• What is required
Your response must be the entire set of entries, reproduced word for word.

(Records drawn from a dataset)
—————

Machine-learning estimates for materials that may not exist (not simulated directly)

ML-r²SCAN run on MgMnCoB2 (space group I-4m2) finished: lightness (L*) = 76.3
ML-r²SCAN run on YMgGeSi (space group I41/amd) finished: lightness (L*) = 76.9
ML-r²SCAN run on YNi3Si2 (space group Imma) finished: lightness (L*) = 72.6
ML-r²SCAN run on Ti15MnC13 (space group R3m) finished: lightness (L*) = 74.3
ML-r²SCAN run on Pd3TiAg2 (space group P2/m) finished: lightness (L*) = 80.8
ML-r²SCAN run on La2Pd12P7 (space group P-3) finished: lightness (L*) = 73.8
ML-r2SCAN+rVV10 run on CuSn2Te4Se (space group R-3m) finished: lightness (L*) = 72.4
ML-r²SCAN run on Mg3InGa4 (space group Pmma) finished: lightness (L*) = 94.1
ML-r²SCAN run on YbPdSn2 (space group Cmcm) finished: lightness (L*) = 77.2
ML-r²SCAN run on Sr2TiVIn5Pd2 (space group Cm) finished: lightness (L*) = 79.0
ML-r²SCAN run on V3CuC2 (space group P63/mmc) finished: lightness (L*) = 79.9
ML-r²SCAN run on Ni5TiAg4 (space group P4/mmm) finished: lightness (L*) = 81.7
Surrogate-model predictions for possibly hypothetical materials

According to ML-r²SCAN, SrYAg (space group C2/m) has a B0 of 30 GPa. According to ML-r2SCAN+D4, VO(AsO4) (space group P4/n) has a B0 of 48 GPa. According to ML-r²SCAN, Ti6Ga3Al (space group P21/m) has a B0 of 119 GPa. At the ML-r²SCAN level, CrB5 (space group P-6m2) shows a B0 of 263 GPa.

—————

• Answer to this task
Machine-learning estimates for materials that may not exist (not simulated directly)

ML-r²SCAN run on MgMnCoB2 (space group I-4m2) finished: lightness (L*) = 76.3
ML-r²SCAN run on YMgGeSi (space group I41/amd) finished: lightness (L*) = 76.9
ML-r²SCAN run on YNi3Si2 (space group Imma) finished: lightness (L*) = 72.6
ML-r²SCAN run on Ti15MnC13 (space group R3m) finished: lightness (L*) = 74.3
ML-r²SCAN run on Pd3TiAg2 (space group P2/m) finished: lightness (L*) = 80.8
ML-r²SCAN run on La2Pd12P7 (space group P-3) finished: lightness (L*) = 73.8
ML-r2SCAN+rVV10 run on CuSn2Te4Se (space group R-3m) finished: lightness (L*) = 72.4
ML-r²SCAN run on Mg3InGa4 (space group Pmma) finished: lightness (L*) = 94.1
ML-r²SCAN run on YbPdSn2 (space group Cmcm) finished: lightness (L*) = 77.2
ML-r²SCAN run on Sr2TiVIn5Pd2 (space group Cm) finished: lightness (L*) = 79.0
ML-r²SCAN run on V3CuC2 (space group P63/mmc) finished: lightness (L*) = 79.9
ML-r²SCAN run on Ni5TiAg4 (space group P4/mmm) finished: lightness (L*) = 81.7
Surrogate-model predictions for possibly hypothetical materials

According to ML-r²SCAN, SrYAg (space group C2/m) has a B0 of 30 GPa. According to ML-r2SCAN+D4, VO(AsO4) (space group P4/n) has a B0 of 48 GPa. According to ML-r²SCAN, Ti6Ga3Al (space group P21/m) has a B0 of 119 GPa. At the ML-r²SCAN level, CrB5 (space group P-6m2) shows a B0 of 263 GPa.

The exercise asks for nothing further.